Where the line containing "inclined at 3°" appears, start copying; continue through the last line below and copy nothing else.
━━ RECORDED INFORMATION ━━
{"formula": "4H-zinc sulfide", "xc": "r2SCAN+SOC", "spin-orbit split-off energy [eV]": 0.055, "magnitude of the valence-band spin splitting [meV]": 0.00, "CB spin splitting [meV]": 0.00}
{"formula": "BaMgGe", "sg": "P213", "xc": "r²SCAN", "average partial charge on barium by Bader partitioning [e]": 1.20, "average partial charge on magnesium by Bader partitioning [e]": 1.36, "average partial charge on germanium by Bader partitioning [e]": -2.56}
{"formula": "K2PaNp2Se6", "sg": "C2/m", "xc": "r2SCAN+rVV10", "Pa–Se nearest-neighbor distance [Å]": 2.87, "Np–Se nearest-neighbor distance [Å]": 2.94, "K–Se nearest-neighbor distance [Å]": 3.31}
{"formula": "La6As3P2Te", "sg": "C2/m", "xc": "r2SCAN+rVV10", "modulus of rigidity [GPa]": 43.4, "elastic modulus [GPa]": 109, "Poisson ratio (ν)": 0.25, "density [g/cm^3]": 5.85, "inverse volume compressibility [GPa]": 72.4, "AU": 1.0}
{"formula": "Ni4PdPt5", "sg": "Pmmm", "xc": "r²SCAN", "Drude plasma frequency [eV]": 5.85, "Fermi-surface rms average of vF [×10⁵ m/s]": 4.47, "ρλ [×10⁻¹⁶ Ω m²]": 7.75, "minimum unscreened plasma frequency [eV]": 5.23, "maximum plasma energy ħω_p [eV]": 6.86, "ρ0λ along the best axis [×10⁻¹⁶ Ω m²]": 5.82}
{"formula": "Pd3Ga2", "sg": "R-3m", "xc": "r²SCAN", "real permittivity ε′ at 633 nm": -9.2, "imaginary part of the dielectric constant at a wavelength of 633 nm": 13}
{"formula": "RhH2Cl6", "sg": "C2/c", "xc": "r2SCAN+rVV10", "H–Cl nearest-neighbor distance [Å]": 1.30, "Rh–Cl nearest-neighbor distance [Å]": 2.25}
{"formula": "LaCuGa11", "sg": "C2/m", "xc": "r²SCAN", "average partial charge on lanthanum by Bader partitioning [e]": 1.47, "average partial charge on copper by Bader partitioning [e]": -0.23, "average partial charge on gallium by Bader partitioning [e]": -0.11}
{"formula": "BaLa2FeN4", "sg": "Cmcm", "xc": "r²SCAN", "Bader volume averaged over Ba sites [Å^3]": 26.4, "Bader volume averaged over La sites [Å^3]": 19.6, "Bader volume averaged over Fe sites [Å^3]": 9.8, "Bader volume averaged over N sites [Å^3]": 16.6}
{"formula": "CoNiIr4", "sg": "Cmc21", "xc": "r²SCAN", "Bader volume averaged over Co sites [Å^3]": 9.6, "Bader volume averaged over Ni sites [Å^3]": 9.9, "Bader volume averaged over Ir sites [Å^3]": 14.9}
{"formula": "ZrVO4", "sg": "P21/c", "xc": "HSE", "computed energy gap [eV]": 2.36}
{"formula": "Ti4VFe5", "sg": "P4/mmm", "xc": "r²SCAN", "remark": "metallic, and in good metals electrons carry most of the heat", "Pugh's ratio B/G": 1.22, "longitudinal sound velocity vL [km s⁻¹]": 5.34, "vt [km s⁻¹]": 3.34, "mean acoustic wave velocity [km s⁻¹]": 3.68, "Debye temperature θD [K]": 462, "theoretical minimum κL [W m-1 K-1]": 1.2}
{"formula": "C4H11N9O8", "sg": "P-1", "xc": "r2SCAN+rVV10 shifted to the HSE06 gap", "absorption threshold for vertical transitions at α = 1 μm⁻¹ [eV]": 3.25, "computed absorption threshold measured from the band-gap energy [eV]": 0.06, "absorption threshold for vertical transitions at α = 10 μm⁻¹ [eV]": 3.43, "coefficient of direct absorption for 589 nm light [per μm]": 0.00, "ideal solar conversion efficiency of a 0.5 micron thick PV cell without phonon-assisted absorption [%]": 1.6}
{"formula": "Pb4ScTa3O13", "sg": "R3m", "xc": "r²SCAN", "average partial charge on lead by Bader partitioning [e]": 1.40, "average partial charge on scandium by Bader partitioning [e]": 2.15, "average partial charge on tantalum by Bader partitioning [e]": 3.04, "average partial charge on oxygen by Bader partitioning [e]": -1.30}
{"formula": "bismuth selenite", "sg": "P21/c", "xc": "r²SCAN", "m*h (∥ [10−1]) [m0]": 8.7, "hole effective mass along the b axis [m0]": 11, "effective mass of holes in a direction inclined at 7° to [101] [m0]": 19}
{"formula": "Ba3In2Ga2", "sg": "C2/m", "xc": "r²SCAN", "Im ε_inter at ħω = 3 eV": 8.9, "Im ε_inter at ħω = 5 eV": 4.7}
{"formula": "NbMoPd6", "sg": "Pmm2", "xc": "r²SCAN", "volume [Å³ per atom]": 15.1}
{"formula": "HfZr2Rh4As4", "sg": "Pm", "xc": "r²SCAN", "heat of formation [eV/atom]": -0.94}
{"formula": "Mg3Rh4Al", "sg": "P4/mmm", "xc": "r²SCAN", "Rh–Al nearest-neighbor distance [Å]": 2.58, "Mg–Rh nearest-neighbor distance [Å]": 2.66}
{"formula": "Sc2Te2S2O13", "sg": "P-1", "xc": "HSE", "computed energy gap [eV]": 5.17}
{"formula": "Nb2Fe3Sn", "sg": "P63/mmc", "xc": "r²SCAN", "volume [Å³ per atom]": 15.2}
{"formula": "Ni3PtGa2", "sg": "Cmmm", "xc": "r²SCAN", "heat of formation [eV/atom]": -0.36}
{"formula": "LaNi5Zn7", "sg": "Imm2", "xc": "r²SCAN", "L*": 81, "a* (CIELAB colour)": 1, "b* (CIELAB color)": 4, "CIELAB chroma C*": 4}
{"formula": "MgZr2Al3", "sg": "R-3m", "xc": "r²SCAN", "C_abs/V of a small sphere in water (400–700 nm) [μm²/μm³]": 12, "C_abs/V of a small sphere in water (700–1350 nm) [μm²/μm³]": 3.9}
{"formula": "VWIr6", "sg": "P4/mmm", "xc": "r²SCAN", "average partial charge on vanadium by Bader partitioning [e]": 1.40, "average partial charge on tungsten by Bader partitioning [e]": 1.36, "average partial charge on iridium by Bader partitioning [e]": -0.46}
{"formula": "Ba5Y8Co4O21", "sg": "I4/m", "xc": "HSE", "computed energy gap [eV]": 3.51}
{"formula": "CaTi2IrO8", "sg": "Cmmm", "xc": "r²SCAN", "Ti–O nearest-neighbor distance [Å]": 1.90, "Ir–O nearest-neighbor distance [Å]": 1.91, "Ca–O nearest-neighbor distance [Å]": 2.19}
{"formula": "TiTeSe", "sg": "P21/m", "xc": "HSE", "computed energy gap [eV]": 0.00}
{"formula": "LaY2ScSb4", "sg": "P2/m", "xc": "r2SCAN+rVV10", "Sb 5s orbital occupancy per atom": 1.5, "mean energy of the filled antimony 5s states measured from the Fermi level [eV]": -8.96, "Sb 5p orbital occupancy per atom": 3.9, "mean energy of the filled antimony 5p states measured from the Fermi level [eV]": -2.14}
{"formula": "PbCeAg2Cl8", "sg": "P2/m", "xc": "r2SCAN+rVV10", "m*h (∥ [101]) [m0]": 0.54, "hole effective mass along the b axis [m0]": 12, "effective mass of holes in a direction inclined at 3° to [10−1] [m0]": 26}
{"formula": "Rb2Au3", "sg": "Immm", "xc": "r²SCAN", "Fermi-level DOS projected onto Au 5d orbitals (per eV per Au atom)": 0.038}
{"formula": "CaMgSn", "sg": "P-62m", "xc": "r²SCAN", "electric field gradient Vzz at Ca [×10²¹ V/m²]": 2.01, "EFG asymmetry parameter η at the Ca site": 0.33, "absolute value of eQV_zz/h at the calcium nucleus [MHz]": 1.98, "highest pure quadrupole resonance frequency of calcium [MHz]": 0.420, "electric field gradient Vzz at Mg [×10²¹ V/m²]": 0.59, "EFG asymmetry parameter η at the Mg site": 0.73}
━━━
▶ **YOUR RESPONSE**
{"formula": "PbCeAg2Cl8", "sg": "P2/m", "xc": "r2SCAN+rVV10", "m*h (∥ [101]) [m0]": 0.54, "hole effective mass along the b axis [m0]": 12, "effective mass of holes in a direction inclined at 3° to [10−1] [m0]": 26}
{"formula": "Rb2Au3", "sg": "Immm", "xc": "r²SCAN", "Fermi-level DOS projected onto Au 5d orbitals (per eV per Au atom)": 0.038}
{"formula": "CaMgSn", "sg": "P-62m", "xc": "r²SCAN", "electric field gradient Vzz at Ca [×10²¹ V/m²]": 2.01, "EFG asymmetry parameter η at the Ca site": 0.33, "absolute value of eQV_zz/h at the calcium nucleus [MHz]": 1.98, "highest pure quadrupole resonance frequency of calcium [MHz]": 0.420, "electric field gradient Vzz at Mg [×10²¹ V/m²]": 0.59, "EFG asymmetry parameter η at the Mg site": 0.73}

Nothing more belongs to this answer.